If a line in the entries below includes "charge", show that line.

[Stored items]
——

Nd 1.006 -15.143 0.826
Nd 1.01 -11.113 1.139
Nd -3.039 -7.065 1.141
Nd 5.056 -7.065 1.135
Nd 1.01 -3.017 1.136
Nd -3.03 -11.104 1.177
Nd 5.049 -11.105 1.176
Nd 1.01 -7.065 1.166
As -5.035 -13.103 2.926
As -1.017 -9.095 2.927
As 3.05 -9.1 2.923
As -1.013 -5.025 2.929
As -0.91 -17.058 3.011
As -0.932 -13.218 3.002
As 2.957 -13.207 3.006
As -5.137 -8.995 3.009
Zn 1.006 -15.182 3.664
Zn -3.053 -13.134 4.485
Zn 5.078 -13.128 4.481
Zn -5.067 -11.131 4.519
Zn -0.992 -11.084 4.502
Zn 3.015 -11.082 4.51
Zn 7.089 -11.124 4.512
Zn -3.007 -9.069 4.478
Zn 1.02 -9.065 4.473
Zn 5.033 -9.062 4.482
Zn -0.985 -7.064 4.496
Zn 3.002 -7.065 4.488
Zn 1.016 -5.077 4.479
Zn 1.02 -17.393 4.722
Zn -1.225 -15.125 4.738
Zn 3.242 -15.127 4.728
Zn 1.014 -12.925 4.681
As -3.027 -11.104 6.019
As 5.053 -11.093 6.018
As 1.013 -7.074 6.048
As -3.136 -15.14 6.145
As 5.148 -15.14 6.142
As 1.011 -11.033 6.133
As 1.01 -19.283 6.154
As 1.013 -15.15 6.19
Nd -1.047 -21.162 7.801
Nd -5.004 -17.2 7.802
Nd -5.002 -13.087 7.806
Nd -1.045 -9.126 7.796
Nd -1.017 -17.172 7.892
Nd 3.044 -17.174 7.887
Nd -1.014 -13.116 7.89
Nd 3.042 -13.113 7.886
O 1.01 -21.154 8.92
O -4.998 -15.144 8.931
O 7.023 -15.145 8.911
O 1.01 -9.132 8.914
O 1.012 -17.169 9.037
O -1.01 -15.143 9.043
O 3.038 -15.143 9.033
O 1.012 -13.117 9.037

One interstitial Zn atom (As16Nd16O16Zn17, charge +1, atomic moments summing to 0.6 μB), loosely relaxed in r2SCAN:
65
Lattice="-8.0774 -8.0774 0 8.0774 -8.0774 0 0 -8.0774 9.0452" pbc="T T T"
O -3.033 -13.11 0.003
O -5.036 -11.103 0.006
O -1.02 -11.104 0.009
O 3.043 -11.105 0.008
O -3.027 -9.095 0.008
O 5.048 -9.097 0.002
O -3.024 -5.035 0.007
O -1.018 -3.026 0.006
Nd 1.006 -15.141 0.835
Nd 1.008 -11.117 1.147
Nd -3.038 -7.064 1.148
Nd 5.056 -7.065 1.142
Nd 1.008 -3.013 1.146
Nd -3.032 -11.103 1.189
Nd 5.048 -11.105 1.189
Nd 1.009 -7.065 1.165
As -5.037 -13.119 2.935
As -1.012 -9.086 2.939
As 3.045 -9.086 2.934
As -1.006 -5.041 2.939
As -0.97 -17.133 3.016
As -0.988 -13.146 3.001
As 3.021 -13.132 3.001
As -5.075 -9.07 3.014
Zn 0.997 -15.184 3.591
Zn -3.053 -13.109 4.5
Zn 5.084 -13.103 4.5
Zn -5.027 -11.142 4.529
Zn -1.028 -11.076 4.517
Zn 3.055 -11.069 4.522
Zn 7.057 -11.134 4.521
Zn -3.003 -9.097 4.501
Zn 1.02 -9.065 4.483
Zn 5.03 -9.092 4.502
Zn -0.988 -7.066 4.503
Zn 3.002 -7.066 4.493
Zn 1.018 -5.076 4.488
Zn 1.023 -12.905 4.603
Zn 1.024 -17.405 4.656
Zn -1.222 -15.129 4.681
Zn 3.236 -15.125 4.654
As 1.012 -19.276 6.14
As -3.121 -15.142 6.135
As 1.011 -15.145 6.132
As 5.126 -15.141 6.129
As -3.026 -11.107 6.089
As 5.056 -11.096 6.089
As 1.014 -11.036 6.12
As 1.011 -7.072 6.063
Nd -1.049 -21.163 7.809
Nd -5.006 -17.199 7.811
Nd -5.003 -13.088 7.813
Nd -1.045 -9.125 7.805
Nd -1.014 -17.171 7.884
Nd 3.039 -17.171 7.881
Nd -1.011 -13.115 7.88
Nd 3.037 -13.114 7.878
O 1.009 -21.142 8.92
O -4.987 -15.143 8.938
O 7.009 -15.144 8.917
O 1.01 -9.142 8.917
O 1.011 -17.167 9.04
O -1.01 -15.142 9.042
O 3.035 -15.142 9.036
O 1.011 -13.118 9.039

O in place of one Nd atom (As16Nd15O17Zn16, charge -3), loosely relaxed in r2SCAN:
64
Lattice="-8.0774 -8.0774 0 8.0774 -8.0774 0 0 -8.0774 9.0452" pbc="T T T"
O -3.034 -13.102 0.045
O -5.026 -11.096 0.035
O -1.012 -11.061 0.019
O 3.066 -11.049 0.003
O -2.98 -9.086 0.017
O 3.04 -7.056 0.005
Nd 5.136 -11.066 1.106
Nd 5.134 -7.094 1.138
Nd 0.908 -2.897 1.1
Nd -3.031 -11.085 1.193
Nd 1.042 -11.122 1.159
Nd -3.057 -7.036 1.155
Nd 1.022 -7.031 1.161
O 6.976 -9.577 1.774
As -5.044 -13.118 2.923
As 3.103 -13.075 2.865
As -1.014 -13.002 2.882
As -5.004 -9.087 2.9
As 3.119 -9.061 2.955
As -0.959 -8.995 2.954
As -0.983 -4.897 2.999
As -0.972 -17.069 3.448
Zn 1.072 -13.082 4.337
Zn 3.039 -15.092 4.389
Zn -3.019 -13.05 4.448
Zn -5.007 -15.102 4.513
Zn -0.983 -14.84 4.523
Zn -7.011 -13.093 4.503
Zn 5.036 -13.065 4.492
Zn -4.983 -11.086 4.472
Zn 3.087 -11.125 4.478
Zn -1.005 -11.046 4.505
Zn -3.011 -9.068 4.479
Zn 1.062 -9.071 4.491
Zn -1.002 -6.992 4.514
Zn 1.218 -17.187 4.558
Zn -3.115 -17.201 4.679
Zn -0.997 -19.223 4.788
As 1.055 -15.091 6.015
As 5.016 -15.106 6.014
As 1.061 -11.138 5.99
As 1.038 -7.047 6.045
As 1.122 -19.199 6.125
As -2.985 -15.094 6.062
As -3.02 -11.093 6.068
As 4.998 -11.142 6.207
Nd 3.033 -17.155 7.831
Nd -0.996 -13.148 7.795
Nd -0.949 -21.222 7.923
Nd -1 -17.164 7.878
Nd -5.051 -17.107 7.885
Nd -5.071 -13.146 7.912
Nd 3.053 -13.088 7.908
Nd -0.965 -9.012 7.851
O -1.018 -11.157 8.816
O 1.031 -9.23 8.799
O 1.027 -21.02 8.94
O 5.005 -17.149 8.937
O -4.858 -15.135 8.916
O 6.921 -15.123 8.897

——

* _ANSWER BELOW_
One interstitial Zn atom (As16Nd16O16Zn17, charge +1, atomic moments summing to 0.6 μB), loosely relaxed in r2SCAN:
O in place of one Nd atom (As16Nd15O17Zn16, charge -3), loosely relaxed in r2SCAN:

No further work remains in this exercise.